## [EXERCISE]
Copy out the lines of the records below, and only those lines, from the one with "gas-phase reaction Rh(MeCp)(chd)" through the one with "cleavage of the", exactly as they appear.

## [DATA]
Computed values

crystal & symmetry & system & method & remark & result \\
\hline
ZnInGaO4 & R3m & Na on Zn's site & DD-RSH-CAM & a lower state may be missing; a further charge may be stable; this method missed its lab check & lower limit of the stable charge states -1 e \\
the aqueous equilibrium [Ru(H2O)6]³⁺ + C3H4N2 ⇌ [Ru(C3H4N2)(H2O)5]³⁺ + H2O & - & ligand, in any protonation state: pyrazole & PBE0-D3(BJ)/SMD//B3LYP-D4 with no outer waters & the same calculation in ωB97M-V/SMD missed its lab check; the method's mean absolute error on like measurements is 8.8 log units & decadic logarithm of the complexation constant at 25 °C 11.3 \\
monoclinic HfO2 & P21/c & Ni on Hf's site, charge +1, spin 1/2, about C1 symmetry, nucleus: O with 3 Hf at 2.03 to 2.16 Å, 3.01 Å from the atom with the most spin & DD-PBE0 on HSE06 geometries & a lower, rearranged state exists; the ground state is unsure & isotropic part of the ¹⁷O hyperfine tensor -2.84 MHz; ¹⁷O dipolar hyperfine coupling T (A∥ = a$_{iso}$ + 2T) -3.57 MHz; ¹⁷O C$_Q$ -1.04 MHz; Voronoi atomic spin population ρ 0.019 electrons \\
loss of O⁻ from GeOI$_2$ on gas-phase electron attachment to leave neutral GeI$_2$ & - & - & PBE0-D3(BJ)//ωB97X-D3(BJ) & not checked against measurements & 0 K thermochemical threshold energy 2.04 eV \\
θ-tantalum(III) nitride & #187 & Sn replacing Ta (SnTa) & r2SCAN & not checked against measurements & Ω$_{rel}$ 4.5 Å³; formation energy sensitivity to equibiaxial tensile strain in the (001) plane, ∂E$_{form}$/∂ε -81 meV/%; slope of defect formation energy vs. axial tensile strain, uniaxial stress in the [100] direction -29 meV/% \\
amorphous In-Zn-O (In:Zn = 1:3) containing one interstitial O$_2$ molecule & - & void-adjacent site whose q = 0 configuration is triplet O$_2$ bound end-on to Zn, O–Zn = 2.47 Å, distal O not metal-bound & HSE06 (relaxed in HSE06) & a learned potential made the glass; not checked against measurements, and a related check on crystals missed; one site in one model; includes a lasting rearrangement of the glass & E$_{CBM}$ - E(0/2-) 0.37 eV; E$_{CBM}$ - E(-/2-) 0.22 eV \\
periclase (magnesium monoxide) & - & Au replacing Mg (AuMg), energetically preferred configuration in each charge state & DD-r2SCAN & the supercell may bias an open shell's anisotropy; not checked against measurements & biaxial strain coefficient of the defect formation energy ((001) plane, tensile positive), lowest value over all orientations, charge state 0 -217 meV/%; maximum dE_f/dε over defect orientations for biaxial tensile strain in the (001) plane, charge state 0 -43 meV/%; rate of change of the formation energy with uniaxial-stress tensile strain along [110], q = 0, lowest value over orientations -102 meV/%; strain derivative of the defect formation energy for uniaxial stress along [110] (tensile strain positive), charge state 0, maximum over defect orientations -20 meV/% \\
one additional O atom incorporated in an amorphous Al$_{60}$Ti$_{40}$ matrix & - & average over simulation cells, without tunneling correction & RPBE + harmonic transition-state theory on rescaled r2SCAN geometries and vibrations & not checked against measurements; for H in metallic glasses such barriers are mostly above the measured ones; a learned potential made the glass; may be off by several orders of magnitude & common logarithm of the diffusion coefficient D (m² s⁻¹) at 25 °C -34.9; common logarithm of the diffusion coefficient D (m² s⁻¹) at 100 °C -29.2; common logarithm of the diffusion coefficient D (m² s⁻¹) at 400 °C -19.1 \\
gas-phase ligand exchange Ru(EtCp)(dmpd) + Al(CH3)3 → Ru(dmpd)(CH3) + Al(EtCp)(CH3)2 & - & dmpd: 2,4-dimethylpentadienyl & ωB97X-D3(BJ) & - & singlet TS entropy with respect to the isolated reactants (step 1 of 2, 298 K, 1 bar) -205.1 J/(mol K); ΔZPE‡ relative to separated reactants (singlet path, step 1 of 2) 3.8 kJ/mol \\
SiO$_2$(101) (α-cristobalite, single SiOH: 4.9 nm⁻²) & - & C atom (bonded to 3 H and C; one of 4 alike) of intact adsorbed Hf(OEt)4, adsorbed at an areal density of 0.61/nm² & r2SCAN ΔSCF on r2SCAN+rVV10 geometries & its lab check passed, but had no case like this; at best metastable, as a reacted form is lower & carbon 1s ionisation energy referred to the adsorbate-free surface's vacuum level after calibration against a single measured line 290.11 eV \\
SiH2F adsorbed on Si-terminated NbSi2(10-12) & - & - & r2SCAN+rVV10//rev-vdW-DF2 & the same calculation in rev-vdW-DF2 missed its lab check & ΔE$_f$ (vs. HF(g), SiH$_4$(g), H$_2$(g)) -2.11 eV \\
gas-phase dissociative electron attachment e⁻ + SH(OMe) → S(OMe) + H⁻ & - & - & ωB97M-V//ωB97X-D3(BJ) & not checked against measurements & 0 K thermochemical threshold energy 2.49 eV \\
diamond (carbon) & - & interstitial H atom next to an interstitial H atom (H$_{i}$–H$_{i}$), energetically preferred configuration in each charge state & r2SCAN & - & P$_{min}$ (q = 0), lowest principal value of the elastic dipole tensor P$_{ij}$ (P > 0 for expansion) 13.1 eV; intermediate eigenvalue of the elastic dipole tensor in charge state 0 (positive for lattice expansion) 13.1 eV; elastic dipole tensor, max. principal value (q = 0, > 0 for expansion) 39.2 eV \\
free-standing (110) slab of tetragonal (P42/nmc) Hf$_{0.5}$Zr$_{0.5}$O$_2$ with 6 cation layers & - & indices based on a 3.6 × 3.6 × 5.2 Å unit cell, alternating Hf/Zr layers, 2 NH substituted for O per 26 Å² on each side & r2SCAN+rVV10 & the same calculation in HSE06 missed its lab check; it may have no barrier to the lower form; sensitive to the arrangement of H; only metastable; the k-mesh can miss a band edge & IE from the bulk valence band edge (two-face mean) 6.08 eV \\
amorphous 4:2:3 indium-gallium-zinc oxide & - & O atom (bonded to 2 In and 2 Ga at 1.92 to 2.18 Å), pristine structure from quench run 1 & LAK on r2SCAN geometries & such values missed their lab check; a learned potential made the glass & oxygen-17 quadrupolar coupling C_Q 2.69 MHz \\
NH$_2$/NH-terminated β-Si$_3$N$_4$(0001) (6.0 NH$_2$ nm⁻², 6.0 NH nm⁻²) & - & reaction N-H* + SiCl4 → N-SiCl3* + HCl (first ligand exchange), 1.50 nm² simulation cell & transition-state theory on HSE06-D3(BJ)//r2SCAN+rVV10 & r2SCAN+rVV10 missed its lab check on barriers; a lower path may exist & log₁₀ of the rate of crossing the barrier from the gas, per free site, in s⁻¹, at p = 1 Torr and T = 200 °C 4.2; log₁₀ of the rate of crossing the barrier from the gas, per free site, in s⁻¹, at p = 1 Torr and T = 300 °C 3.6; log₁₀ of the rate of crossing the barrier from the gas, per free site, in s⁻¹, at p = 1 Torr and T = 400 °C 3.1; log10[k(100 °C)/s⁻¹], starting from the adsorbed state 9.8; log10[k(200 °C)/s⁻¹], starting from the adsorbed state 10.4; log10[k(300 °C)/s⁻¹], starting from the adsorbed state 10.8 \\
gas-phase reaction Pt(MeCp)Me3 + H2O → Pt(MeCp)Me2(OH) + CH4 & - & - & r2SCAN-D4//PBE0-D3(BJ) & not checked against measurements; the barrier from the reactants' complex may be much higher & ΔH^‡ at 298 K for one step, referenced to isolated reactants 142.1 kJ/mol \\
bare (111) face of copper & - & reaction Ru(tmm)(CO)3 → Ru(tmm)(CO)2* + CO* (Ru(tmm)(CO)3 = tricarbonyl(trimethylenemethane)ruthenium) at a full inhibitor layer of ethanol (bound by EtOH → C2H5O* + ½ H2; 4.7 per nm²), A = 1.48 nm², P = 10 Pa & transition-state theory on rev-vdW-DF2//r2SCAN+rVV10 & not checked against measurements; the inhibitors move aside, over an unknown barrier; the product can fall back, so it assumes a further step that takes 1 s; the top may be a constrained point on the way into the layer; with estimated vibrations & common logarithm of the net per-site reaction rate in s⁻¹ at 150 °C, competition from other reactions ignored -22.5; common logarithm of the net per-site reaction rate in s⁻¹ at 250 °C, competition from other reactions ignored -20.8; common logarithm of the net per-site reaction rate in s⁻¹ at 350 °C, competition from other reactions ignored -19.5 \\
W(110) (clean surface) & - & ordered monolayer of the sulfonic acid C8H18O3S (R-SO3H → RSO3* + ½ H2, R = octyl), molecular coverage 3.54 nm⁻², 1 per periodic cell & rev-vdW-DF2 & not checked against measurements & ΔE$_{rxn}$ per molecule (vs uncoated surface + gas, negative if favourable) -2.94 eV; monolayer formation energy per unit area from the uncoated surface and the gas (negative if favourable) -10.4 eV/nm²; work function of the bare surface 5.11 eV \\
AlMe3 adsorbed on Si0.5Ge0.5(100)-(2×1), with one H on each dimer atom & - & undissociated, 0.82 molecules/nm² & rev-vdW-DF2//r2SCAN+rVV10 & not checked against measurements; one random arrangement of the alloy; at best metastable, as a reacted form is lower in r2SCAN+rVV10 & adsorption energy referenced to ½ (AlMe3)2 -0.07 eV \\
gas-phase reaction Ga(tBu)Cl2 → GaHCl2 + Me2C=CH2 & - & - & transition-state theory on ωB97M-V//PBE0-D3(BJ) & not checked against measurements & base-10 logarithm of the high-pressure limiting rate constant (in s⁻¹) at 200 °C -9.5; base-10 logarithm of the high-pressure limiting rate constant (in s⁻¹) at 300 °C -5.6; base-10 logarithm of the high-pressure limiting rate constant (in s⁻¹) at 400 °C -2.9 \\
the reaction MoO(N(CH3)2)* → Mo(N(CH3)2)* + O* on Mo(110) & - & - & optB88-vdW//rev-vdW-DF2 & the same calculation in rev-vdW-DF2 missed its lab check; no saddle, as the path falls straight to the products & energy barrier of the proposed pathway from the adsorbed reactant 0.38 eV \\
gas-phase reaction Rh(MeCp)(chd) + NH3 → Rh(NH2)(chd) + MeCpH & - & chd: 1,3-cyclohexadiene & CCSD(T)//PBE0-D3(BJ) & not checked against measurements & ΔH$_{rxn}$ at 298 K 209.3 kJ/mol \\
cleavage of the NbH$_3$–H bond in gas-phase NbH$_4$ & - & - & r2SCAN-D4//ωB97X-D3(BJ) & not checked against measurements; a structure keeps a stray imaginary mode & bond dissociation energy D_0 2.70 eV \\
Task: estimate the DFT-r2SCAN result for NaCrN2 (space group I-42d) (no spin).
Answer: cell volume per atom 13.1 Å^3/atom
{"compound": "ordered Cd0.25Zn0.75S0.5Te0.5", "space_group": "Pm", "system": "neutral antisite Te on the Cd sublattice, 32-atom supercell", "method": "HSE", "mean outward shift of the defect site's first shell of neighbours [Å]": 0.148, "largest shift of a host atom [Å]": 0.415}
{"compound": "ordered PbZr0.5Ti0.5O3", "space_group": "Cm", "system": "neutral vacant Pb site (5-fold site), 40-atom supercell", "method": "HSE", "mean outward shift of the defect site's first shell of neighbours [Å]": 0.201, "largest shift of a host atom [Å]": 0.569}
{"compound": "CrV5", "space_group": "P6_3/mmc", "system": "neutral vacant vanadium site (16-fold site), 36-atom supercell", "method": "r²SCAN", "mean outward shift of the defect site's first shell of neighbours [Å]": 0.025, "largest shift of a host atom [Å]": 0.121}
{"compound": "AsIn6P2Sb3", "space_group": "Pm", "system": "neutral antisite Sb on the In sublattice (site 1 of 6), 24-atom supercell", "method": "r²SCAN", "mean outward shift of the defect site's first shell of neighbours [Å]": 0.080, "largest shift of a host atom [Å]": 0.180}
{"compound": "Cd2HgMg3S6", "space_group": "Cm", "system": "neutral vacant S site (site 2 of 6), 36-atom supercell", "method": "r²SCAN", "mean outward shift of the defect site's first shell of neighbours [Å]": -0.255, "largest shift of a host atom [Å]": 1.260}
{"compound": "TaPd9Ga2", "space_group": "P4/mmm", "system": "neutral Ta vacancy, 48-atom cell", "method": "r²SCAN", "mean outward shift of the defect site's first shell of neighbours [Å]": 0.038, "largest shift of a host atom [Å]": 0.287}
{"compound": "C3Si2Zr", "space_group": "Pmm2", "system": "neutral antisite C on the Si sublattice (site 3 of 3), 24-atom supercell", "method": "r²SCAN", "mean outward shift of the defect site's first shell of neighbours [Å]": -0.250, "largest shift of a host atom [Å]": 0.294}
{"compound": "BiF6Rb3", "space_group": "R3", "system": "neutral vacant Rb site (site 2 of 3), 30-atom supercell", "method": "HSE", "mean outward shift of the defect site's first shell of neighbours [Å]": 0.179, "largest shift of a host atom [Å]": 1.210}
{"compound": "YB", "space_group": "Cmcm", "system": "neutral B vacancy, 36-atom cell", "method": "r²SCAN", "mean outward shift of the defect site's first shell of neighbours [Å]": 0.194, "largest shift of a host atom [Å]": 0.200}
{"compound": "Sc3Pd2NiSn3", "space_group": "P-62m", "system": "neutral Sc vacancy, 27-atom cell", "method": "r²SCAN", "mean outward shift of the defect site's first shell of neighbours [Å]": -0.015, "largest shift of a host atom [Å]": 0.161}
{"compound": "Nb3Mo3AgAl", "space_group": "R3", "system": "neutral Nb-on-Mo antisite, 32-atom cell", "method": "r²SCAN", "mean outward shift of the defect site's first shell of neighbours [Å]": 0.016, "largest shift of a host atom [Å]": 0.047}
{"compound": "Al4IrNiRu2", "space_group": "R-3m", "system": "neutral vacant Al site (14-fold site), 32-atom supercell", "method": "r²SCAN", "mean outward shift of the defect site's first shell of neighbours [Å]": -0.021, "largest shift of a host atom [Å]": 0.041}
{"compound": "La2Cu4Zn3In", "space_group": "P-4m2", "system": "neutral Cu vacancy (site 3 of 3), 30-atom cell", "method": "r²SCAN", "mean outward shift of the defect site's first shell of neighbours [Å]": -0.359, "largest shift of a host atom [Å]": 1.124}
{"compound": "Cu2MgO4", "space_group": "I4_1/amd", "system": "neutral vacant Mg site, 28-atom supercell", "method": "r²SCAN", "mean outward shift of the defect site's first shell of neighbours [Å]": 0.188, "largest shift of a host atom [Å]": 0.237}
{"compound": "Al2TaZn", "space_group": "P4/mmm", "system": "neutral antisite Ta on the Al sublattice, 32-atom supercell", "method": "r²SCAN", "mean outward shift of the defect site's first shell of neighbours [Å]": 0.005, "largest shift of a host atom [Å]": 0.060}
{"compound": "Au2CaSr2", "space_group": "P4/mbm", "system": "neutral vacant Sr site, 40-atom supercell", "method": "r²SCAN", "mean outward shift of the defect site's first shell of neighbours [Å]": 0.138, "largest shift of a host atom [Å]": 0.306}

Simulation summary

1. CHF3 on an otherwise clean Rh(111) surface, coverage 1.01 per nm², intact: r²SCAN+rVV10 nearest nonbonded approach of adsorbate F to surface Rh 2.98 angstrom, largest change in C-F bond length on adsorption -0.007 angstrom, largest change in C-H bond length on adsorption 0.004 angstrom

## [YOUR SOLUTION]
gas-phase reaction Rh(MeCp)(chd) + NH3 → Rh(NH2)(chd) + MeCpH & - & chd: 1,3-cyclohexadiene & CCSD(T)//PBE0-D3(BJ) & not checked against measurements & ΔH$_{rxn}$ at 298 K 209.3 kJ/mol \\
cleavage of the NbH$_3$–H bond in gas-phase NbH$_4$ & - & - & r2SCAN-D4//ωB97X-D3(BJ) & not checked against measurements; a structure keeps a stray imaginary mode & bond dissociation energy D_0 2.70 eV \\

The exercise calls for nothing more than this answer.